▸ **Work instruction**
Show all lines from the data that include the word "monoclinic".

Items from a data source
###
ML estimates for known or invented materials (not simulated directly):

ML-DFT-r2SCAN run on Zr3Mg2O8 (P-4m2, tetragonal) finished: zero point energy = 68.6 meV/atom
ML-DFT-r2SCAN run on RuNi4Zn7Zr4 (C2/m, monoclinic) finished: zero point energy = 29.9 meV/atom
ML-r2SCAN+rVV10 run on BiIn9Sb2Se18 (P2_1, monoclinic) finished: zero point energy = 23.3 meV/atom
ML-r2SCAN+U+rVV10 run on CrRb3F6 (R-3c, rhombohedral) finished: zero point energy = 41.0 meV/atom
###
▸ **Answer for this exercise**
ML-DFT-r2SCAN run on RuNi4Zn7Zr4 (C2/m, monoclinic) finished: zero point energy = 29.9 meV/atom
ML-r2SCAN+rVV10 run on BiIn9Sb2Se18 (P2_1, monoclinic) finished: zero point energy = 23.3 meV/atom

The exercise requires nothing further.